Below are the records; copy each line in which "values" occurs.

- _Recorded data_:
============

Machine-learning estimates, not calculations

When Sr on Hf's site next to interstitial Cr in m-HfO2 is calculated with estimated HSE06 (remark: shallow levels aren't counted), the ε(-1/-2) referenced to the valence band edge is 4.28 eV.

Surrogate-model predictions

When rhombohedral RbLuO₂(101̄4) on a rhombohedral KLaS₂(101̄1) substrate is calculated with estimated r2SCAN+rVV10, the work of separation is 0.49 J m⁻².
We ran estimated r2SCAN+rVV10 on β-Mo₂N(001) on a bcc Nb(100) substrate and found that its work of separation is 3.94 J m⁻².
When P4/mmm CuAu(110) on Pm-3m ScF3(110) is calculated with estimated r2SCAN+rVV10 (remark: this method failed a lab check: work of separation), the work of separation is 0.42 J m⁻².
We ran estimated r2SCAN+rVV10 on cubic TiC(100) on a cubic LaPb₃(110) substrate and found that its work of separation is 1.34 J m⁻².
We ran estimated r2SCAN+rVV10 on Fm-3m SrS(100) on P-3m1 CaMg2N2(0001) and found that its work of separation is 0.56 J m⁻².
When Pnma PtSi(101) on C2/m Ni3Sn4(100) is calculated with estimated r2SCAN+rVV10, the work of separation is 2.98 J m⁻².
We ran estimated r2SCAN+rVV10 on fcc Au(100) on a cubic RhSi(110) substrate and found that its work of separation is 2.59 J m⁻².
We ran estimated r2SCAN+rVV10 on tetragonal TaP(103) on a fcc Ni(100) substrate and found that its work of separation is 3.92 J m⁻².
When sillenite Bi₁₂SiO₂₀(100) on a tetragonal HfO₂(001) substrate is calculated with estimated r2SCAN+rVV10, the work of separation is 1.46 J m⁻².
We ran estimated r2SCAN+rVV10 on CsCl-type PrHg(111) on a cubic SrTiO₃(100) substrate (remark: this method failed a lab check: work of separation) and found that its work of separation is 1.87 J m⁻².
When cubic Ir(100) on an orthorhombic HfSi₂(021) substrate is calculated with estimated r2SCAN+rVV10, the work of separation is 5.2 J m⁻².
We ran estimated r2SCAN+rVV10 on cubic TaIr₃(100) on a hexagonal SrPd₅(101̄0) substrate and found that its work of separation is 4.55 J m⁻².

============

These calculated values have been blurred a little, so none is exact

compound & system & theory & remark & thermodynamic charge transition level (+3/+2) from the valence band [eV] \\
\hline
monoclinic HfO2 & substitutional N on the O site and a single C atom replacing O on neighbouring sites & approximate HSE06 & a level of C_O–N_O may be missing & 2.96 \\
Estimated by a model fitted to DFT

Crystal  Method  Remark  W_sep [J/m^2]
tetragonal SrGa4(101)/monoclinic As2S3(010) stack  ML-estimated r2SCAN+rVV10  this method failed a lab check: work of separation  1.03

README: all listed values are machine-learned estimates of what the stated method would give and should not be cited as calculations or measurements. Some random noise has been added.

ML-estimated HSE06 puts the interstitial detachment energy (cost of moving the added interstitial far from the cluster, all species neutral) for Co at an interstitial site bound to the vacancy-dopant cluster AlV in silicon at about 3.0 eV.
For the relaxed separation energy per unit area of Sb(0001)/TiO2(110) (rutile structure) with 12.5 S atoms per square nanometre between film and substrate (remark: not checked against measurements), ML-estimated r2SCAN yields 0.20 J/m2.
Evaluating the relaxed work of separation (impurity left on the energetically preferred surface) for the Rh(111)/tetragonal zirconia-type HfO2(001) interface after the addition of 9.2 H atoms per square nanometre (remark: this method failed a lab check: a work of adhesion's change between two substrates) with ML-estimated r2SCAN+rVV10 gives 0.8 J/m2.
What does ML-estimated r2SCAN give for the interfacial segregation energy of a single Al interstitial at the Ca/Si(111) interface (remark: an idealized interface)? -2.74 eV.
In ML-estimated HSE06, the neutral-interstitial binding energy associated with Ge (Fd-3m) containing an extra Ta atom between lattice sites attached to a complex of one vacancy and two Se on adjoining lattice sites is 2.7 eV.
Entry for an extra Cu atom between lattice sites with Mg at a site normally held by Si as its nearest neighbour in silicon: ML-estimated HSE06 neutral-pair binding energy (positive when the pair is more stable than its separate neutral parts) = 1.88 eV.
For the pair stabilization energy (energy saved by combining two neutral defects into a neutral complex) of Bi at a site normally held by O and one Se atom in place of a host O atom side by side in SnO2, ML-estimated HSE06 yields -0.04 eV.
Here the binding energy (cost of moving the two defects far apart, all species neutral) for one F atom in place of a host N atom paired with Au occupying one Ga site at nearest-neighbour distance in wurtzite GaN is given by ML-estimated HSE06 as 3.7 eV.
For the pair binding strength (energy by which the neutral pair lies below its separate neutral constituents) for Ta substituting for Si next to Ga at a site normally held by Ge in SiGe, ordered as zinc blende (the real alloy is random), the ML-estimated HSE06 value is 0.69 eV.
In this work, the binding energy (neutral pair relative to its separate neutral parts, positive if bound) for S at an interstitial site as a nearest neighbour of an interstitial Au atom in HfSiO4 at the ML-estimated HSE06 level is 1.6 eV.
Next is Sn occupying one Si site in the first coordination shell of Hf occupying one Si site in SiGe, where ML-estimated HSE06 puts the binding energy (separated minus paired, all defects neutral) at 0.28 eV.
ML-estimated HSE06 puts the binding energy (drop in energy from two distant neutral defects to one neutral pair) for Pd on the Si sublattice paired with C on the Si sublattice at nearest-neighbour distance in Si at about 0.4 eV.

============

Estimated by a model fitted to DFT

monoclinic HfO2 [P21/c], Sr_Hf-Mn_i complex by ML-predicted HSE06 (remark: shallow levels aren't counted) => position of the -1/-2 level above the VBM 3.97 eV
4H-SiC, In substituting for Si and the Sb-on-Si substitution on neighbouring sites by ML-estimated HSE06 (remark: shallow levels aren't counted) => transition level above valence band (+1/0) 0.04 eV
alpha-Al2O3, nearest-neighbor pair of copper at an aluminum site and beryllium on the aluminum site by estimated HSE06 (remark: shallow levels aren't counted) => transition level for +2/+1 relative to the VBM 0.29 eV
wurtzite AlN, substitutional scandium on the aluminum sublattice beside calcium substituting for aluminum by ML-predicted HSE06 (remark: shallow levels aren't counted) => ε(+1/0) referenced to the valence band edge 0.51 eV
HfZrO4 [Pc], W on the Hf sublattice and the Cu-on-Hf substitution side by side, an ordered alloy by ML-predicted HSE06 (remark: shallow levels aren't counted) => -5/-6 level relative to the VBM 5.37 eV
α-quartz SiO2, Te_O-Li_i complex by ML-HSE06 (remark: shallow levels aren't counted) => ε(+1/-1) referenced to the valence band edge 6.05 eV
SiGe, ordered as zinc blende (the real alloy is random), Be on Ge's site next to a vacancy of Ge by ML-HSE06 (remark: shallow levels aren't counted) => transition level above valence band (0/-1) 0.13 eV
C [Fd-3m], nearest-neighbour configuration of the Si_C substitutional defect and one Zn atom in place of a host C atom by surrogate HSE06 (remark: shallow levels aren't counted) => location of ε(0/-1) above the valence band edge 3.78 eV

============

- _Response_:
These calculated values have been blurred a little, so none is exact
README: all listed values are machine-learned estimates of what the stated method would give and should not be cited as calculations or measurements. Some random noise has been added.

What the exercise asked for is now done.